[Directions for this task]
Go through the entries below and print, exactly, the lines starting at the one with "For each compound: ML-estimated" and ending at the one with "Rb₃Cr₂Sb₃CdS₁₀ | 1.41, 6.3, 0.65, 34", keeping both ends and no others.

Stored data:
● ● ●

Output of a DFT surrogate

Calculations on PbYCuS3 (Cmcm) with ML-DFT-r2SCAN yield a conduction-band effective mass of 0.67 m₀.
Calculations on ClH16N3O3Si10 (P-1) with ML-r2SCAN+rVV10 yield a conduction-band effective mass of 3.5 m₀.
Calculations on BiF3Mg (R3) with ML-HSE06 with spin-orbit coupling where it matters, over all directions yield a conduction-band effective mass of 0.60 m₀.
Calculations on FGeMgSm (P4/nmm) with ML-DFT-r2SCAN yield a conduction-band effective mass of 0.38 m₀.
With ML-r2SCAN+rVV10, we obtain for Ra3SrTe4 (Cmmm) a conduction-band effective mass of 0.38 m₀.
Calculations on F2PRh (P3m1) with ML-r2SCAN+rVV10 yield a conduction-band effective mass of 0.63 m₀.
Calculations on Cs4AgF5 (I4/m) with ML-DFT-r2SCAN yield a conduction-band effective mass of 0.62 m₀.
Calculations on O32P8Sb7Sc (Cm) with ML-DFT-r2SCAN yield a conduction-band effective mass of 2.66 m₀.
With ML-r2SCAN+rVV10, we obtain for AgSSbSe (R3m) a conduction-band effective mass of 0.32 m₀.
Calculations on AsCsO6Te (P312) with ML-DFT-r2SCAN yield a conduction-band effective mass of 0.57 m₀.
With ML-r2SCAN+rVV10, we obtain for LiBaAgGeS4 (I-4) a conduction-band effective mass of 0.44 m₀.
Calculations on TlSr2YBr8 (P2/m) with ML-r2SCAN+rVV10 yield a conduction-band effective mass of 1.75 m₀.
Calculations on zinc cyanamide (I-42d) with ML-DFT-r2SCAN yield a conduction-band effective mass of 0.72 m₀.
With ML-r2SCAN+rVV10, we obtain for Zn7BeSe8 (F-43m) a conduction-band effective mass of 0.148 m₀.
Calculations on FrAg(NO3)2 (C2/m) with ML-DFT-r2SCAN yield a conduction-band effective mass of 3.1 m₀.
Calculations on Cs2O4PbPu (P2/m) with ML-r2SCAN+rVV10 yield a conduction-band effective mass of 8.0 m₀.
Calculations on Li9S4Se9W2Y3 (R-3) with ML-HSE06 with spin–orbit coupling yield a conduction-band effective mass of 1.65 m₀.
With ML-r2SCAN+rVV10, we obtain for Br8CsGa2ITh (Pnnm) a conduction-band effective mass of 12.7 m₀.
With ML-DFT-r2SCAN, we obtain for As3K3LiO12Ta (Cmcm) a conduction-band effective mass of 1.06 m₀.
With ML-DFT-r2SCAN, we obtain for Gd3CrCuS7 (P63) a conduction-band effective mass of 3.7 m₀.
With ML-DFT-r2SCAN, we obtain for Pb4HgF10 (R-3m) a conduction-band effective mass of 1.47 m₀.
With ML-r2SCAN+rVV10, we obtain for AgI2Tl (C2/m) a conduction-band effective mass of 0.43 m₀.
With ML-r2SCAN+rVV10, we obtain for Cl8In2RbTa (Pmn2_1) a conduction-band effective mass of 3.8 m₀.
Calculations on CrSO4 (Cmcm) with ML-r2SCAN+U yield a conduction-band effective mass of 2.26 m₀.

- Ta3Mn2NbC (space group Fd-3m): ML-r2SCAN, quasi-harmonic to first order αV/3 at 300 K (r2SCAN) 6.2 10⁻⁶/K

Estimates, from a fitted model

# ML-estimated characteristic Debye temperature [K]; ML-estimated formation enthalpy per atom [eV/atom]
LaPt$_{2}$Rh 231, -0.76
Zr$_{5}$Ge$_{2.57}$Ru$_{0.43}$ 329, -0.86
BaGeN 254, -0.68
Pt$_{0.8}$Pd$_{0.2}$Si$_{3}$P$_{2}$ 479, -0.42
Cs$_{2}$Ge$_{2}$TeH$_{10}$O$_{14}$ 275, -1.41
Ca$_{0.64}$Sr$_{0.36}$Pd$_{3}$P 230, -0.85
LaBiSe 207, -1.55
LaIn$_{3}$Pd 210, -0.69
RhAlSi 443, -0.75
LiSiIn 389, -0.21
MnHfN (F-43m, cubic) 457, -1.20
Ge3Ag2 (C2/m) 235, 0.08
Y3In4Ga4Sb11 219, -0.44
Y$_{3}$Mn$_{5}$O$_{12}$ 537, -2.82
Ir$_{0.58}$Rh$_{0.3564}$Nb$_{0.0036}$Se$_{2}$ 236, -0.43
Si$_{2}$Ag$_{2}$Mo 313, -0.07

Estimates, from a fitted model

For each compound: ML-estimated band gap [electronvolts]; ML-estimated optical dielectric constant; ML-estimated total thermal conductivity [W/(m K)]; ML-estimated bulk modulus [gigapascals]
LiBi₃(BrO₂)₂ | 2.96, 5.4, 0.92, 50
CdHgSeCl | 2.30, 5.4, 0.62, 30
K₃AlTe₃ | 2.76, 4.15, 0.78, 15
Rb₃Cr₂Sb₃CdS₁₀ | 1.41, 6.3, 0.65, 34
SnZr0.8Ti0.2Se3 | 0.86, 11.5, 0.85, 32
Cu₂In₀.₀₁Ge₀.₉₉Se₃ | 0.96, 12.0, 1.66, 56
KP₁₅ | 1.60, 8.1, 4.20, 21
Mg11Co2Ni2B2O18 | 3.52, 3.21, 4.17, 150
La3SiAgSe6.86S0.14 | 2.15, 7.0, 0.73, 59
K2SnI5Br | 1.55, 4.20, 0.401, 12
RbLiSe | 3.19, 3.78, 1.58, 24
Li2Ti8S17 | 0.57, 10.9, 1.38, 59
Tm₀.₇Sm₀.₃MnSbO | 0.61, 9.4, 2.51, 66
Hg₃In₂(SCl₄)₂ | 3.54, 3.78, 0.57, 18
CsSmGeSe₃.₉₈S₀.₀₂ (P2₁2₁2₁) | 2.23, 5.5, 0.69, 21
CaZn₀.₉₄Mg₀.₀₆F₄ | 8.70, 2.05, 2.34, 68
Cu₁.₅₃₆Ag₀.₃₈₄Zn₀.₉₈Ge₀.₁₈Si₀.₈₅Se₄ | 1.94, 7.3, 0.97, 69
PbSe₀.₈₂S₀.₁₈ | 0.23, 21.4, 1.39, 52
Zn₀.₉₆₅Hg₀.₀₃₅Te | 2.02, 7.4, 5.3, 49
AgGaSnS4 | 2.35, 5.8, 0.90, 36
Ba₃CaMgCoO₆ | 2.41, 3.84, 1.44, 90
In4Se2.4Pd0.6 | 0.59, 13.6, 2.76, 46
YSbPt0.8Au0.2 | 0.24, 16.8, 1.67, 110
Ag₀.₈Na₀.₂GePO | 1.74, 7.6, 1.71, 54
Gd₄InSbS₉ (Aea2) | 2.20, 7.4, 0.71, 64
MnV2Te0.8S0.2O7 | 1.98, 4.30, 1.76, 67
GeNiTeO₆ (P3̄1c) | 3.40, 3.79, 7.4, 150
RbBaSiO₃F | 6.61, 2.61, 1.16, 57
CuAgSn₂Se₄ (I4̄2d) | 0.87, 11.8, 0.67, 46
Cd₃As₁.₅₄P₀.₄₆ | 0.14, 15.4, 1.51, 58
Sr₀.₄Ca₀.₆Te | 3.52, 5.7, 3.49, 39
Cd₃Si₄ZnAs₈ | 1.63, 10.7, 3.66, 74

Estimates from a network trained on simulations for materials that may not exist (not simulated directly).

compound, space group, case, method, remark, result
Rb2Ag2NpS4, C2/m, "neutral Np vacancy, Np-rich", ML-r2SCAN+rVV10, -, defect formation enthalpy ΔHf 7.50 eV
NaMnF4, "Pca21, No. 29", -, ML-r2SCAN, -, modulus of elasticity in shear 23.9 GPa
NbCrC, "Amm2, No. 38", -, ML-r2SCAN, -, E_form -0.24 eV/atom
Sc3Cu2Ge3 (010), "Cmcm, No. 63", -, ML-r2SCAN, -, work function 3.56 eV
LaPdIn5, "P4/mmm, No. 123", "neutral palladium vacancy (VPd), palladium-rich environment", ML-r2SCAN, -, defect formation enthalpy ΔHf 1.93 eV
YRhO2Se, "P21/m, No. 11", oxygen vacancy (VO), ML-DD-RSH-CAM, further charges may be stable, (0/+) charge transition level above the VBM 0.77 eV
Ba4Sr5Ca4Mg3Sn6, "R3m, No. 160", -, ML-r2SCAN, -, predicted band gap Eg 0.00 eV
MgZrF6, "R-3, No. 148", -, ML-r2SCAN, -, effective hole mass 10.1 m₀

● ● ●

[Final answer]
For each compound: ML-estimated band gap [electronvolts]; ML-estimated optical dielectric constant; ML-estimated total thermal conductivity [W/(m K)]; ML-estimated bulk modulus [gigapascals]
LiBi₃(BrO₂)₂ | 2.96, 5.4, 0.92, 50
CdHgSeCl | 2.30, 5.4, 0.62, 30
K₃AlTe₃ | 2.76, 4.15, 0.78, 15
Rb₃Cr₂Sb₃CdS₁₀ | 1.41, 6.3, 0.65, 34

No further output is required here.